| Try it |
Write out all the data again, exactly as shown.

| Source records |
Estimates from a network trained on simulations for real and hypothetical materials.

ML-r2SCAN with HSE06's shift run on Sb39Se56Te5 glass (remark: a learned potential made the glass; this method failed a lab check) finished: estimated Tauc gap = 1.29 eV
an ML model of a learned potential run on 52.6SiO2–30.4MgO–8.8Ta2O5–8.2Al2O3 glass (mol%) finished: density = 3.47 g/cm³
ML-r2SCAN+rVV10 run on orthorhombic actinium(III) oxide (Cmcm, orthorhombic), (111) surface plane finished: surface energy = 0.95 J/m²
ML-r2SCAN with HSE06 band edges run on monoclinic In3AsO7 (P2_1/m, monoclinic), O_i, under the most favorable growth conditions for the defect (remark: further charges may be stable) finished: formation energy with Fermi level in mid gap = 2.91 eV
ML-DFT (r2SCAN) run on ZnSi3ON4 (Cc) finished: bulk modulus = 184 GPa
ML-HSE06 with spin–orbit coupling run on InxGa1−xAs (x = 0.125)/CdxMg1−xS (x = 0.25) heterostructure (substrate: In0.25Al0.75As(001)) (remark: this method failed a lab check) finished: electron barrier from the first layer into the second = 0.52 eV
ML-r2SCAN+rVV10 run on Pbcm CaNb2O4(100)/Fm-3m TaN(100) interface (remark: this method failed a lab check) finished: work of separation = 1.32 J/m²
ML-hybrid DFT (HSE06) run on monoclinic Sr2Cu2HfS5 (C2/m, monoclinic), (31-1) surface plane, from the bulk band edges finished: ionization potential = 4.62 eV
ML-r2SCAN with hybrid band edges run on a-Si0.8Dy0.2O1.38N0.35/GaN interface (remark: a learned potential made the glass; this method failed a lab check; 4f levels left out) finished: electron barrier = 3.10 eV
ML-DFT (r2SCAN) run on Cu3Sr2Ta4O15 (P-3m1), (0001) surface finished: surface energy = 1.01 J/m²
ML-G0W0 with spin-orbit coupling run on Ti2AlS2 (Pbcn) finished: estimated band gap = 0.26 eV
ML-r2SCAN+rVV10 run on Sn12Te88 glass (remark: a learned potential made the glass) finished: formation energy = 0.06 eV/atom
ML-DFT (r2SCAN) run on 41.8Ta2O5–39.7WO3–18.4SiO2 glass (mol%) (remark: a learned potential made the glass) finished: static dielectric constant = 13.6
ML-DFT (r2SCAN) run on rhombohedral Sr3YCoO6 (R-3m, rhombohedral) finished: electronic permittivity = 4.41
ML-r2SCAN+U run on La3Mn2Sb3O14 (R-3m) finished: mean electron mass = 0.42 electron masses
ML-r2SCAN with HSE06 band edges run on rhombohedral indium orthoborate (R-3c, rhombohedral), Sn_In, under the most favorable growth conditions for the defect (remark: further charges may be stable) finished: formation energy with Fermi level in mid gap = -0.71 eV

| Task result |
Estimates from a network trained on simulations for real and hypothetical materials.

ML-r2SCAN with HSE06's shift run on Sb39Se56Te5 glass (remark: a learned potential made the glass; this method failed a lab check) finished: estimated Tauc gap = 1.29 eV
an ML model of a learned potential run on 52.6SiO2–30.4MgO–8.8Ta2O5–8.2Al2O3 glass (mol%) finished: density = 3.47 g/cm³
ML-r2SCAN+rVV10 run on orthorhombic actinium(III) oxide (Cmcm, orthorhombic), (111) surface plane finished: surface energy = 0.95 J/m²
ML-r2SCAN with HSE06 band edges run on monoclinic In3AsO7 (P2_1/m, monoclinic), O_i, under the most favorable growth conditions for the defect (remark: further charges may be stable) finished: formation energy with Fermi level in mid gap = 2.91 eV
ML-DFT (r2SCAN) run on ZnSi3ON4 (Cc) finished: bulk modulus = 184 GPa
ML-HSE06 with spin–orbit coupling run on InxGa1−xAs (x = 0.125)/CdxMg1−xS (x = 0.25) heterostructure (substrate: In0.25Al0.75As(001)) (remark: this method failed a lab check) finished: electron barrier from the first layer into the second = 0.52 eV
ML-r2SCAN+rVV10 run on Pbcm CaNb2O4(100)/Fm-3m TaN(100) interface (remark: this method failed a lab check) finished: work of separation = 1.32 J/m²
ML-hybrid DFT (HSE06) run on monoclinic Sr2Cu2HfS5 (C2/m, monoclinic), (31-1) surface plane, from the bulk band edges finished: ionization potential = 4.62 eV
ML-r2SCAN with hybrid band edges run on a-Si0.8Dy0.2O1.38N0.35/GaN interface (remark: a learned potential made the glass; this method failed a lab check; 4f levels left out) finished: electron barrier = 3.10 eV
ML-DFT (r2SCAN) run on Cu3Sr2Ta4O15 (P-3m1), (0001) surface finished: surface energy = 1.01 J/m²
ML-G0W0 with spin-orbit coupling run on Ti2AlS2 (Pbcn) finished: estimated band gap = 0.26 eV
ML-r2SCAN+rVV10 run on Sn12Te88 glass (remark: a learned potential made the glass) finished: formation energy = 0.06 eV/atom
ML-DFT (r2SCAN) run on 41.8Ta2O5–39.7WO3–18.4SiO2 glass (mol%) (remark: a learned potential made the glass) finished: static dielectric constant = 13.6
ML-DFT (r2SCAN) run on rhombohedral Sr3YCoO6 (R-3m, rhombohedral) finished: electronic permittivity = 4.41
ML-r2SCAN+U run on La3Mn2Sb3O14 (R-3m) finished: mean electron mass = 0.42 electron masses
ML-r2SCAN with HSE06 band edges run on rhombohedral indium orthoborate (R-3c, rhombohedral), Sn_In, under the most favorable growth conditions for the defect (remark: further charges may be stable) finished: formation energy with Fermi level in mid gap = -0.71 eV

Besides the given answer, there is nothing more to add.